## What is required
Using the data that follows, say how many lines contain the word "crystal", giving the number by itself.

::::::

- Al(C2H5)3 adsorbed on the (110) facet of Al3Ta with Al as the terminating layer: detailed balance with unit sticking on rev-vdW-DF2 (remark: this method missed its lab check on binding energies; some starts fell apart, so it may be short-lived) lg(k_des/s⁻¹) at T = 200 °C 4.6, lg(k_des/s⁻¹) at T = 300 °C 7.0, lg(k_des/s⁻¹) at T = 400 °C 8.8
- Ru(EtCp)(dmpd) adsorbed on Ru(10-15), dmpd: 2,4-dimethylpentadienyl: detailed balance with unit sticking on optB88-vdW//rev-vdW-DF2 (remark: the same calculation in rev-vdW-DF2 missed its lab check on binding energies) lg(k_des/s⁻¹) at T = 200 °C -26.9, lg(k_des/s⁻¹) at T = 300 °C -19.1, lg(k_des/s⁻¹) at T = 400 °C -13.7
- H2/Mo(321): detailed balance with unit sticking on rev-vdW-DF2 (remark: this method missed its lab check on binding energies) lg(k_des/s⁻¹) at T = 200 °C 10.3, lg(k_des/s⁻¹) at T = 300 °C 11.0, lg(k_des/s⁻¹) at T = 400 °C 11.5
- Rh(C2H4)2Cp adsorbed on Rh(111): detailed balance with unit sticking on optB88-vdW//rev-vdW-DF2 (remark: the same calculation in rev-vdW-DF2 missed its lab check on binding energies) lg(k_des/s⁻¹) at T = 200 °C 3.0, lg(k_des/s⁻¹) at T = 300 °C 5.5, lg(k_des/s⁻¹) at T = 400 °C 7.2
C2H5F6N2Sb (space group P2_1/c) | r2SCAN+rVV10 | nearest neighbours (N–H): 1.02 Å | nearest neighbours (C–H): 1.09 Å | nearest neighbours (C–N): 1.15 Å | nearest neighbours (Sb–F): 1.89 Å
Rh2PtSn4 (space group R-3m) | r²SCAN | bulk modulus: 131 GPa
Ba2LaAg (space group P4mm) | r²SCAN | states at the Fermi level: 0.85 per eV per atom
Co2P2O7 (space group P2_1/c) | r2SCAN+U | distance to the next valence band of its spin: 0.00 eV
Ni7Ge3 (space group C2/m) | r²SCAN | resistivity times mean free path along worst axis: 19.0 ×10⁻¹⁶ Ω m²
Ba2Ce3S8 (space group C2/m) | r2SCAN+rVV10 | electrons per atom (filled shells, Ba 5p): 6.0 | band centre from the valence band top (filled shells, Ba 5p): -11.64 eV | electrons per atom (filled shells, Ce 5d): 2.1 | electrons per atom (filled shells, Ce 4f): 1.0 | band centre from the valence band top (filled shells, Ce 4f): -0.57 eV | electrons per atom (filled shells, S 3p): 4.7
PdSCl4 (space group C2/c) | r2SCAN+rVV10 | nearest neighbours (S–Cl): 2.03 Å | nearest neighbours (Pd–Cl): 2.31 Å
Ca4HgCdPb2 (space group R-3m) | r²SCAN | reflectance (450 nm): 48 % | reflectance (550 nm): 62 % | reflectance (633 nm): 71 % | reflectance (650 nm): 71 %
Computed values

Formula, Symmetry, Functional, Result, measured
skutterudite RhSb3, -, revPBE+D3, elastic constant C33 197 GPa; elastic constant C44 48.0 GPa; elastic constant C66 48.0 GPa, -
RbTi2(PO4)3, R-3c, HSE06+D3, elastic constant C33 253 GPa; elastic constant C44 91.2 GPa; elastic constant C66 54.1 GPa, -
C54 TiSi2, "Fddd, No. 70", SCAN, elastic constant C33 427 GPa; elastic constant C44 76.8 GPa; elastic constant C66 120 GPa, -
rock-salt LiH, -, HSEsol, elastic constant C33 91.6 GPa; elastic constant C44 51.1 GPa; elastic constant C66 51.1 GPa, "C44 46.04 GPa (single crystal, 298 K, natural Li isotopes, adiabatic)"
rock-salt RbF, -, revPBE, elastic constant C33 35.6 GPa; elastic constant C44 10.5 GPa; elastic constant C66 10.5 GPa, C44 9.3 GPa (295 K)
Mg10Si3O14(OH)4, "Pnn2, No. 34", BEEF-vdW, elastic constant C33 259 GPa; elastic constant C44 79.3 GPa; elastic constant C66 80.5 GPa, -
BeTe, F-43m, PBE+D3, elastic constant C33 103 GPa; elastic constant C44 53.5 GPa; elastic constant C66 53.5 GPa, -
huntite-type GdFe3(BO3)4, -, HSE06+D3, elastic constant C33 221 GPa; elastic constant C44 51.7 GPa; elastic constant C66 76.4 GPa, -
chalcopyrite CuGaSe2, I-42d, PBE+D3, elastic constant C33 91.8 GPa; elastic constant C44 40.6 GPa; elastic constant C66 41.3 GPa, -
scheelite-type HfGeO4, -, r2SCANh, elastic constant C33 353 GPa; elastic constant C44 88.3 GPa; elastic constant C66 119 GPa, -
L12 ScAl3, -, HSEsol, elastic constant C33 204 GPa; elastic constant C44 81.6 GPa; elastic constant C66 81.6 GPa, -
Ni2SiO4 spinel, -, PBE+U, elastic constant C33 319 GPa; elastic constant C44 98.5 GPa; elastic constant C66 98.5 GPa, "C44 106 GPa (spinel, single crystal, 298 K)"
LiN3, "C2/m, No. 12", optB88-vdW, elastic constant C33 148 GPa; elastic constant C44 1.8 GPa; elastic constant C66 21.7 GPa, -
Mo, -, r2SCAN0, elastic constant C33 562 GPa, -
B2 YMg, -, HSEsol, elastic constant C33 61.1 GPa; elastic constant C44 45.5 GPa; elastic constant C66 45.5 GPa, C44 39 GPa
C14 TiCr2, "P6_3/mmc, No. 194", revPBE+D3, elastic constant C33 321 GPa; elastic constant C44 64.6 GPa; elastic constant C66 98.8 GPa, -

::::::

## Solution to this problem
2